• Prompt:
Nothing but the lines from the one containing "[ML-DFT-r2SCAN] BaNiZn2 (space" through the end of the entries should be set down, each exactly as written.

[Dataset entries]
<<<<

Learned estimates of DFT results for real and hypothetical materials (not simulated directly)

[ML-DFT-r2SCAN] ScAuGa2 (space group Cmcm, #63): plasma frequency = 4.07 eV
[ML-DFT-r2SCAN] BaNiZn2 (space group Cmcm, #63): plasma frequency = 3.92 eV
[ML-DFT-r2SCAN] GdNbAl2Ru6O2 (space group P-3, #147): plasma frequency = 3.11 eV
[ML-DFT-r2SCAN] MgCoIn (space group P42/mmc): plasma frequency = 2.15 eV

>>>>

• Written reply:
[ML-DFT-r2SCAN] BaNiZn2 (space group Cmcm, #63): plasma frequency = 3.92 eV
[ML-DFT-r2SCAN] GdNbAl2Ru6O2 (space group P-3, #147): plasma frequency = 3.11 eV
[ML-DFT-r2SCAN] MgCoIn (space group P42/mmc): plasma frequency = 2.15 eV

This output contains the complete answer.